◆ TASK DIRECTIONS
Could you reproduce the line where "[ML-HSE06] Pb7Bi4S13 in" occurs and all lines after it in the listing below, through the final one, without changing anything?

BEGIN DATASET CONTENT

Values estimated by a neural network for real and hypothetical materials (not calculations)

[ML-HSE06] Ag8Ga7FeO16 in No. 166: estimated energy gap = 2.12 eV
[ML-HSE06] Pb7Bi4S13 in No. 93: estimated energy gap = 1.42 eV
[ML-HSE06] K5CuO2S in P4/mmm: estimated energy gap = 2.70 eV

END DATASET CONTENT

◆ RESULT OF THE TASK
[ML-HSE06] Pb7Bi4S13 in No. 93: estimated energy gap = 1.42 eV
[ML-HSE06] K5CuO2S in P4/mmm: estimated energy gap = 2.70 eV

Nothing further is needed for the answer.